◆ **The problem**
Wherever a line holds the word "site", copy that line from the data.

[Recorded data]
>>>
Relaxed structures: La3Pt4Ga4

In La3Pt4Ga4, one Pt atom in 12 (6-fold site) was replaced by Ni or Au. All runs used one cell of 33 atoms, in which the atoms and the lattice relaxed.

Ni substituting for Pt (6-fold site) in La3Pt4Ga4 (C2/m), 1 in 12, relaxed in r2SCAN:
33
Lattice="-2.1064 -3.677 -7.2143 -2.1064 -3.677 7.2143 -8.4158 7.3483 0" pbc="T T T"
La -6.287 0.057 -5.422
Ga -4.31 -2.315 -4.684
Ga -8.419 2.264 -4.688
Pt -2.13 -3.68 -4.1
Pt -8.41 -0.008 -3.113
Pt -4.21 -0.002 -3.118
Ga -6.305 -1.495 -2.596
Ga -2.112 -1.417 -2.515
Ga -10.523 1.418 -2.52
Ga -6.307 1.413 -2.515
La -4.22 -3.686 -1.808
La -8.417 3.672 -1.801
Pt -6.334 -5.223 -0.003
Pt -2.121 -2.152 0.012
Pt -6.298 -2.134 -0.003
La -8.404 0.008 0.001
La -4.21 -0.002 0.025
La -0.015 -0.012 0.001
Pt -10.519 2.136 0.005
Pt -6.298 2.148 0.012
Pt -6.316 5.208 0.005
La -4.238 -3.738 1.792
La -8.417 3.672 1.816
Ga -6.215 -1.366 2.531
Ga -2.199 -1.398 2.533
Ga -10.522 1.403 2.526
Ga -6.22 1.395 2.533
Pt -8.396 -0.001 3.114
Ni -4.21 -0.002 3.159
Pt -2.115 -3.673 4.102
Ga -4.22 -2.186 4.619
Ga -8.418 2.249 4.694
La -6.306 0.005 5.406

Ni substituting for Pt (6-fold site) in La3Pt4Ga4 (C2/m), 1 in 12, relaxed in PBEsol:
33
Lattice="-2.0959 -3.6311 -7.1382 -2.0959 -3.6311 7.1382 -8.3742 7.2568 0" pbc="T T T"
La -6.257 0.059 -5.368
Ga -4.291 -2.272 -4.636
Ga -8.38 2.227 -4.642
Pt -2.122 -3.63 -4.062
Pt -8.369 -0.007 -3.079
Pt -4.189 -0.002 -3.082
Ga -6.275 -1.48 -2.561
Ga -2.101 -1.408 -2.483
Ga -10.472 1.411 -2.496
Ga -6.276 1.405 -2.483
La -4.197 -3.638 -1.785
La -8.376 3.627 -1.781
Pt -6.303 -5.142 -0.004
Pt -6.266 -2.124 -0.004
Pt -2.111 -2.142 0.013
La -8.362 0.008 0
La -4.189 -0.002 0.033
La -0.015 -0.012 0
Pt -10.467 2.125 0.002
Pt -6.267 2.139 0.013
Pt -6.284 5.128 0.002
La -4.216 -3.694 1.77
La -8.376 3.627 1.79
Ga -6.183 -1.363 2.502
Ga -2.188 -1.391 2.505
Ga -10.468 1.395 2.496
Ga -6.189 1.388 2.505
Pt -8.351 -0.004 3.076
Ni -4.189 -0.002 3.124
Pt -2.105 -3.628 4.059
Ga -4.199 -2.155 4.578
Ga -8.376 2.211 4.643
La -6.276 0.003 5.353

Au substituting for Pt (6-fold site) in La3Pt4Ga4 (C2/m), 1 in 12, relaxed in r2SCAN:
33
Lattice="-2.1246 -3.6702 -7.268 -2.1246 -3.6702 7.268 -8.4857 7.3331 0" pbc="T T T"
La -6.392 -0.04 -5.449
Ga -4.187 -2.227 -4.743
Ga -8.491 2.236 -4.714
Pt -10.596 3.669 -4.12
Pt -4.245 -0.002 -3.154
Pt -8.493 -0.035 -3.137
Ga -6.362 -1.383 -2.489
Ga -2.106 -1.424 -2.549
Ga -10.59 1.408 -2.537
Ga -6.384 1.419 -2.549
La -4.224 -3.68 -1.809
La -8.488 3.664 -1.801
La -4.245 -0.002 -0.074
Pt -6.37 -5.185 0.001
Pt -6.369 -2.161 0.001
Pt -2.121 -2.134 -0.007
La -12.724 0.003 0.007
La -8.501 -0.015 0.007
Pt -10.608 2.14 0.008
Pt -6.369 2.129 -0.007
Pt -6.368 5.188 0.008
La -4.223 -3.635 1.819
La -8.488 3.664 1.808
Ga -6.428 -1.448 2.525
Ga -2.06 -1.42 2.526
Ga -6.43 1.416 2.526
Ga -10.61 1.422 2.554
Pt -8.505 -0.011 3.148
Au -4.245 -0.002 3.101
Pt -2.121 -3.641 4.131
Ga -8.51 2.25 4.731
Ga -4.252 -2.292 4.779
La -6.39 0.004 5.459

Au substituting for Pt (6-fold site) in La3Pt4Ga4 (C2/m), 1 in 12, relaxed in PBEsol:
33
Lattice="-2.1137 -3.6246 -7.1927 -2.1137 -3.6246 7.1927 -8.4403 7.2407 0" pbc="T T T"
La -6.355 -0.037 -5.397
Ga -4.17 -2.195 -4.695
Ga -8.444 2.198 -4.668
Pt -10.54 3.619 -4.08
Pt -8.448 -0.034 -3.101
Pt -4.223 -0.003 -3.12
Ga -6.328 -1.385 -2.468
Ga -2.096 -1.414 -2.52
Ga -10.535 1.398 -2.506
Ga -6.35 1.409 -2.52
La -4.201 -3.634 -1.786
La -8.443 3.618 -1.779
La -4.223 -0.003 -0.074
Pt -6.338 -5.106 0.002
Pt -6.335 -2.149 0.002
Pt -2.111 -2.124 -0.006
La -12.66 0.001 0.007
La -8.453 -0.015 0.007
Pt -10.552 2.127 0.009
Pt -6.335 2.118 -0.006
Pt -6.334 5.108 0.009
La -4.204 -3.593 1.795
La -8.443 3.618 1.788
Ga -6.389 -1.436 2.497
Ga -2.056 -1.413 2.498
Ga -10.555 1.413 2.525
Ga -6.39 1.407 2.498
Pt -8.46 -0.009 3.113
Au -4.223 -0.003 3.07
Pt -2.111 -3.597 4.092
Ga -4.231 -2.245 4.724
Ga -8.464 2.212 4.687
La -6.358 0.004 5.407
<<<
◆ **Task result**
In La3Pt4Ga4, one Pt atom in 12 (6-fold site) was replaced by Ni or Au. All runs used one cell of 33 atoms, in which the atoms and the lattice relaxed.
Ni substituting for Pt (6-fold site) in La3Pt4Ga4 (C2/m), 1 in 12, relaxed in r2SCAN:
Ni substituting for Pt (6-fold site) in La3Pt4Ga4 (C2/m), 1 in 12, relaxed in PBEsol:
Au substituting for Pt (6-fold site) in La3Pt4Ga4 (C2/m), 1 in 12, relaxed in r2SCAN:
Au substituting for Pt (6-fold site) in La3Pt4Ga4 (C2/m), 1 in 12, relaxed in PBEsol:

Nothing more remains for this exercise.